EXERCISE DESCRIPTION: The expected response is the entire set of entries, copied exactly.

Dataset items
Formula	Space group	Method	Cohesive energy (E_coh) [eV atom⁻¹]
Sr2Ir4GeSi3	#160	ML-r2SCAN	5.81
Mn3Zn6Cu4Pd6	#156	ML-r2SCAN	3.39
Ni4PtRu	#191	ML-r2SCAN	5.04
Cs3Cr2V2F13	#139	ML-r2SCAN	4.63
La7O8N3	#12	ML-r2SCAN	6.52
CsTlSnSiTe4	P21/c	ML-r2SCAN+rVV10	3.15
C6H4InCl3P2I	#12	ML-r2SCAN+rVV10	4.41
wurtz-kesterite Li2CoSnS4	-	ML-r2SCAN	3.75
MgPd2In	#139	ML-r2SCAN	3.78
CsAg2As2	#139	ML-r2SCAN	2.69
Ti7Cd4Al2B6N	#156	ML-r2SCAN	5.10
BaZn2Se3	Immm	ML-r2SCAN+rVV10	3.54
Ba6Mg23Sm	#1	ML-r2SCAN	1.89
GaCo2Si2Ni24Rh8	P1	ML-r2SCAN	4.90
ZrCaGe	#150	ML-r2SCAN	4.50
YBe3Sn3Sb18Ru3	#148	ML-r2SCAN	3.38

TASK ANSWER:
Formula	Space group	Method	Cohesive energy (E_coh) [eV atom⁻¹]
Sr2Ir4GeSi3	#160	ML-r2SCAN	5.81
Mn3Zn6Cu4Pd6	#156	ML-r2SCAN	3.39
Ni4PtRu	#191	ML-r2SCAN	5.04
Cs3Cr2V2F13	#139	ML-r2SCAN	4.63
La7O8N3	#12	ML-r2SCAN	6.52
CsTlSnSiTe4	P21/c	ML-r2SCAN+rVV10	3.15
C6H4InCl3P2I	#12	ML-r2SCAN+rVV10	4.41
wurtz-kesterite Li2CoSnS4	-	ML-r2SCAN	3.75
MgPd2In	#139	ML-r2SCAN	3.78
CsAg2As2	#139	ML-r2SCAN	2.69
Ti7Cd4Al2B6N	#156	ML-r2SCAN	5.10
BaZn2Se3	Immm	ML-r2SCAN+rVV10	3.54
Ba6Mg23Sm	#1	ML-r2SCAN	1.89
GaCo2Si2Ni24Rh8	P1	ML-r2SCAN	4.90
ZrCaGe	#150	ML-r2SCAN	4.50
YBe3Sn3Sb18Ru3	#148	ML-r2SCAN	3.38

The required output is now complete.